WORK TASK => From the entries below, retype only the lines from the one with "gold silver chloride" through the one with "moment 1.031 μB", exactly as written.

Content starts

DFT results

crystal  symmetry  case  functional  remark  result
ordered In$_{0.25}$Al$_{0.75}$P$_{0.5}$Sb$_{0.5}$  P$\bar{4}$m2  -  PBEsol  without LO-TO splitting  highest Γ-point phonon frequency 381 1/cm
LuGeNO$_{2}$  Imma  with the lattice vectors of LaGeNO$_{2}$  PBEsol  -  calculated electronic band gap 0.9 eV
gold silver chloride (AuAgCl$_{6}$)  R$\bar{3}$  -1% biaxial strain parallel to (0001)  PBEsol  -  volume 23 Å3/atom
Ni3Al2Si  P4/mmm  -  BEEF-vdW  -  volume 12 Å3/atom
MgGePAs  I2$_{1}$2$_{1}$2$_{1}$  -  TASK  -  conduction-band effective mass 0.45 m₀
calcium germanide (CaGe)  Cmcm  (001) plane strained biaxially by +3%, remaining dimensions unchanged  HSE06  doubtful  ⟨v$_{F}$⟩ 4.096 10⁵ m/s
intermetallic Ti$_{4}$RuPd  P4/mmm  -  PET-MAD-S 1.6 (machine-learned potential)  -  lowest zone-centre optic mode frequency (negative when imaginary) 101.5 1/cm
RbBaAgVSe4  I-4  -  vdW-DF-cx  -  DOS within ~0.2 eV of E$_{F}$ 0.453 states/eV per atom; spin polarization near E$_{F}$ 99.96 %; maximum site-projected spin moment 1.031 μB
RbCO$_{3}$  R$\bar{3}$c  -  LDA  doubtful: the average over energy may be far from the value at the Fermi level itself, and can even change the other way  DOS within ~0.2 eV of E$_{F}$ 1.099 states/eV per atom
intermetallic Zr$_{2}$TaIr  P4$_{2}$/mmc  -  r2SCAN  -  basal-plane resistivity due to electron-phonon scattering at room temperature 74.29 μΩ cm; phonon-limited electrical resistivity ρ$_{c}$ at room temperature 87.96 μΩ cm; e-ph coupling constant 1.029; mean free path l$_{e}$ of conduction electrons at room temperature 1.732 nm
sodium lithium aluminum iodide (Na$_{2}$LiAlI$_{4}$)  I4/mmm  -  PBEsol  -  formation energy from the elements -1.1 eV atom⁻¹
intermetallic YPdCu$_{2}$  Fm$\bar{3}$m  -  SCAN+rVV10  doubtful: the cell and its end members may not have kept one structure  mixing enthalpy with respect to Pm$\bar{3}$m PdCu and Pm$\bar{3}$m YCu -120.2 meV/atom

Content ends

EXERCISE SOLUTION =>
gold silver chloride (AuAgCl$_{6}$)  R$\bar{3}$  -1% biaxial strain parallel to (0001)  PBEsol  -  volume 23 Å3/atom
Ni3Al2Si  P4/mmm  -  BEEF-vdW  -  volume 12 Å3/atom
MgGePAs  I2$_{1}$2$_{1}$2$_{1}$  -  TASK  -  conduction-band effective mass 0.45 m₀
calcium germanide (CaGe)  Cmcm  (001) plane strained biaxially by +3%, remaining dimensions unchanged  HSE06  doubtful  ⟨v$_{F}$⟩ 4.096 10⁵ m/s
intermetallic Ti$_{4}$RuPd  P4/mmm  -  PET-MAD-S 1.6 (machine-learned potential)  -  lowest zone-centre optic mode frequency (negative when imaginary) 101.5 1/cm
RbBaAgVSe4  I-4  -  vdW-DF-cx  -  DOS within ~0.2 eV of E$_{F}$ 0.453 states/eV per atom; spin polarization near E$_{F}$ 99.96 %; maximum site-projected spin moment 1.031 μB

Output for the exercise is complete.